- [Aim of the exercise]: Of the entries that follow, how many lines hold the string "shows"? Write the number and nothing more.

═══ Extracted data ═══

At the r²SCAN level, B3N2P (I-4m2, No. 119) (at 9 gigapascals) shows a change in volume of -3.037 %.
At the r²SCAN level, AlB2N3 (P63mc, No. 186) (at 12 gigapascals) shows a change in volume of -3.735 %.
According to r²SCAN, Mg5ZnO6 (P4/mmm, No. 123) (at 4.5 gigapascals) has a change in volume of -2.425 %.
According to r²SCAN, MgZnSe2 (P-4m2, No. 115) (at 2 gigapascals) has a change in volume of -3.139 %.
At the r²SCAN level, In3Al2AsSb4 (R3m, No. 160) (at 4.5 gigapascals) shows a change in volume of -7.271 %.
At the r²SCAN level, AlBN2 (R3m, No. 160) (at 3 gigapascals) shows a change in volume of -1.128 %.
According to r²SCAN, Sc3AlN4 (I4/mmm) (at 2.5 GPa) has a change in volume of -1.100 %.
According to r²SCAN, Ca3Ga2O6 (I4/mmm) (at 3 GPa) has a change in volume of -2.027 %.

═══

- [Answer space]: 4